### EXERCISE DETAILS
Return every line of the listing below, unchanged, from its first line to the line holding "bandgap 2.28 eV", that line included.

**********

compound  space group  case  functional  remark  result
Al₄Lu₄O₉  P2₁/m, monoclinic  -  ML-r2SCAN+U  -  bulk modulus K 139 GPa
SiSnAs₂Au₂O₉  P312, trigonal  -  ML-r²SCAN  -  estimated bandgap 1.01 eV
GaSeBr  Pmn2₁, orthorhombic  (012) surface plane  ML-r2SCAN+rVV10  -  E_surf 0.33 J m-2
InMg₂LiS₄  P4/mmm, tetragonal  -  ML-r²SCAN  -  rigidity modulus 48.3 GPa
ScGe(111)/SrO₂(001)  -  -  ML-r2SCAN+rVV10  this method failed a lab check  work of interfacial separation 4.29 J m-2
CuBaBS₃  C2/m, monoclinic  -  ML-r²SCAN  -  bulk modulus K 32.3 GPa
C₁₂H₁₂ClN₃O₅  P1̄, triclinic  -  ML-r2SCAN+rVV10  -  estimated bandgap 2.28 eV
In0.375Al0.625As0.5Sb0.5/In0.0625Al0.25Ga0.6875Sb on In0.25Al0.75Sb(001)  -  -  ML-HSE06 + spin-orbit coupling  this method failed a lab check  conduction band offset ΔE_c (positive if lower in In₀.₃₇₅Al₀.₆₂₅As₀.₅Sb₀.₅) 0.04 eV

**********

### TASK ANSWER
compound  space group  case  functional  remark  result
Al₄Lu₄O₉  P2₁/m, monoclinic  -  ML-r2SCAN+U  -  bulk modulus K 139 GPa
SiSnAs₂Au₂O₉  P312, trigonal  -  ML-r²SCAN  -  estimated bandgap 1.01 eV
GaSeBr  Pmn2₁, orthorhombic  (012) surface plane  ML-r2SCAN+rVV10  -  E_surf 0.33 J m-2
InMg₂LiS₄  P4/mmm, tetragonal  -  ML-r²SCAN  -  rigidity modulus 48.3 GPa
ScGe(111)/SrO₂(001)  -  -  ML-r2SCAN+rVV10  this method failed a lab check  work of interfacial separation 4.29 J m-2
CuBaBS₃  C2/m, monoclinic  -  ML-r²SCAN  -  bulk modulus K 32.3 GPa
C₁₂H₁₂ClN₃O₅  P1̄, triclinic  -  ML-r2SCAN+rVV10  -  estimated bandgap 2.28 eV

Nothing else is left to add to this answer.